# Exercise
Return only the line containing "## ScIn(BO3)2 in R-3, interstitial O" and each line after it, exactly as written, through the end of the records.

-- Records for this exercise follows --

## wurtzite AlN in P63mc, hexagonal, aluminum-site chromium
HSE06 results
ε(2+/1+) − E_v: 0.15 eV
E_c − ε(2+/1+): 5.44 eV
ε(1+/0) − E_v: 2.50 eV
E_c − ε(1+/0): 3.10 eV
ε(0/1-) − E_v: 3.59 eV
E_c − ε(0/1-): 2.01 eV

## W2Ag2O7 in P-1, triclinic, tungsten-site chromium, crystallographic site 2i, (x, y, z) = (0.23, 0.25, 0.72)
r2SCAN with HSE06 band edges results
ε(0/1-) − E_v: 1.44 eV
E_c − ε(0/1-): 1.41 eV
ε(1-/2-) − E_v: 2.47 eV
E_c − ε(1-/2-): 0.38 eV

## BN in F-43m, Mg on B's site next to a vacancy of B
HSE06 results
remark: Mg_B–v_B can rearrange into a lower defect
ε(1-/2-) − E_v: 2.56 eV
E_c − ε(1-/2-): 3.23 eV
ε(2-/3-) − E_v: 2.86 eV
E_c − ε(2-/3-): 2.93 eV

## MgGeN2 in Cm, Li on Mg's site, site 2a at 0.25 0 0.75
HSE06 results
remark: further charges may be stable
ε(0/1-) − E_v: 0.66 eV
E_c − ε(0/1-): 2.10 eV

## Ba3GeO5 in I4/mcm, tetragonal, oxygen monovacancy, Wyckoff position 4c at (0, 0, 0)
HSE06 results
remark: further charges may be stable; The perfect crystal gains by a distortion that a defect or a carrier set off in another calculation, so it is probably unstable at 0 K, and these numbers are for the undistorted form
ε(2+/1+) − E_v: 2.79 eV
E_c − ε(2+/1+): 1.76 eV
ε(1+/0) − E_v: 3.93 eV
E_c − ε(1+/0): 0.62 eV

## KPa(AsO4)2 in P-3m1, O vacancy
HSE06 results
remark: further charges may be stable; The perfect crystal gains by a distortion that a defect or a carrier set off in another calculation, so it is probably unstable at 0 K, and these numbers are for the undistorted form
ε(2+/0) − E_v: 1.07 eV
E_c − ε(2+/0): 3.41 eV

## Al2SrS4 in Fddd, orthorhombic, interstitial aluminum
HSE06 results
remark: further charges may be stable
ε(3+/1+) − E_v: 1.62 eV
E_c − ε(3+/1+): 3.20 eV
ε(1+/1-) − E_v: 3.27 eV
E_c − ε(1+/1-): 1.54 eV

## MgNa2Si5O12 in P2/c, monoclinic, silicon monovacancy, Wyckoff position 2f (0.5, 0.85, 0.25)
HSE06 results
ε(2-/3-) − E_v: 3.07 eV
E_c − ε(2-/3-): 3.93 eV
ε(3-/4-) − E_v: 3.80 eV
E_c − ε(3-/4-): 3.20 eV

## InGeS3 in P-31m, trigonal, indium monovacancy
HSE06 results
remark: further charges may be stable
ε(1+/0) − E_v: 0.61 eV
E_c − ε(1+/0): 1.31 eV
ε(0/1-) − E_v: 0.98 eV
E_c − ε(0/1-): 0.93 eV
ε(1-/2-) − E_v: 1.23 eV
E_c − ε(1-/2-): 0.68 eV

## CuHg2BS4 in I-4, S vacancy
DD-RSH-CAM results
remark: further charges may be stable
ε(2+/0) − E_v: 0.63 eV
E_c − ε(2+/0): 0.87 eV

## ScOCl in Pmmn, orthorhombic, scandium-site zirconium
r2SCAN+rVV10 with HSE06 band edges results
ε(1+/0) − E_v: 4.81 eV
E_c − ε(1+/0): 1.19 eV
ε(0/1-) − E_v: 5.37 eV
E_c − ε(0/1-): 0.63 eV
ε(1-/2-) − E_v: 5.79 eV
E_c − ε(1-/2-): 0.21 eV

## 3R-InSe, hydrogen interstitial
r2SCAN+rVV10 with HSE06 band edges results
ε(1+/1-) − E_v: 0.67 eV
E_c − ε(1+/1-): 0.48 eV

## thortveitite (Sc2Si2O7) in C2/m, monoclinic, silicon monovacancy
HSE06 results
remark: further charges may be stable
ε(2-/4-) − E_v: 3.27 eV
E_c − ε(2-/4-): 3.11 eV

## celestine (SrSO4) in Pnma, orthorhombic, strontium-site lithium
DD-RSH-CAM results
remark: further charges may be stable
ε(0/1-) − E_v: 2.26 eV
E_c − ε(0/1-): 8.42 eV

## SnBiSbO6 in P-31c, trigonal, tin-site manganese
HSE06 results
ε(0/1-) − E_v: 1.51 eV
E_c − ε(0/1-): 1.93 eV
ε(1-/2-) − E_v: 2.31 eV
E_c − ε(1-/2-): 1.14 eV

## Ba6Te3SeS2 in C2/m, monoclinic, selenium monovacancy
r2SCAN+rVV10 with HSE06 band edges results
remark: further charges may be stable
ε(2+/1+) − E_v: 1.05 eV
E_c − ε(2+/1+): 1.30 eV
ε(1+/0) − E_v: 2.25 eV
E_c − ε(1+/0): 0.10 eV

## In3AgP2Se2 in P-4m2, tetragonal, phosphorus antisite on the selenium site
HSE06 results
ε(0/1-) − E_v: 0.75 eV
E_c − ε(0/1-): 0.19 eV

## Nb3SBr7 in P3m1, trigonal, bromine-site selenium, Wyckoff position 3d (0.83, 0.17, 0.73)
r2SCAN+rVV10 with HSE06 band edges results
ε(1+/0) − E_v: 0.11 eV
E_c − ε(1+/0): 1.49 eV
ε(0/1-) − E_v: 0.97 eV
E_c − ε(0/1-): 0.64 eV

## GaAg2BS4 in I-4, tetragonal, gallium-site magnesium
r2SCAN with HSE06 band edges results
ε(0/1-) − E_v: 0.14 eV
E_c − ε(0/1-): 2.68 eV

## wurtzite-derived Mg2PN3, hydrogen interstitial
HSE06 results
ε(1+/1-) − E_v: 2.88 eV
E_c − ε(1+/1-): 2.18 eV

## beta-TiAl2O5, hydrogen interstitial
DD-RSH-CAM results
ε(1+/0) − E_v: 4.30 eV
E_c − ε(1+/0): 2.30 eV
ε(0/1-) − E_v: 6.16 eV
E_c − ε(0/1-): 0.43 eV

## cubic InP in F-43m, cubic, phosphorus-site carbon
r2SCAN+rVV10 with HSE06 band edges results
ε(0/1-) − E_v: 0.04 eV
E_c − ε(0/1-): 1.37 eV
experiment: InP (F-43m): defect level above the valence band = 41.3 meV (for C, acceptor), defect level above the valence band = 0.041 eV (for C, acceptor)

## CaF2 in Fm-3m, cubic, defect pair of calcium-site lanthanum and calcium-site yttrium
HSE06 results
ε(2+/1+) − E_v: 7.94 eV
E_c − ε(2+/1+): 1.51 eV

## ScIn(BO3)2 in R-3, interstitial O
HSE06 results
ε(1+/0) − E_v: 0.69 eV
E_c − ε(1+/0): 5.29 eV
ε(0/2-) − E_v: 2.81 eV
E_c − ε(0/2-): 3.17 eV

-- Records for this exercise concluded --

# Reply
## ScIn(BO3)2 in R-3, interstitial O
HSE06 results
ε(1+/0) − E_v: 0.69 eV
E_c − ε(1+/0): 5.29 eV
ε(0/2-) − E_v: 2.81 eV
E_c − ε(0/2-): 3.17 eV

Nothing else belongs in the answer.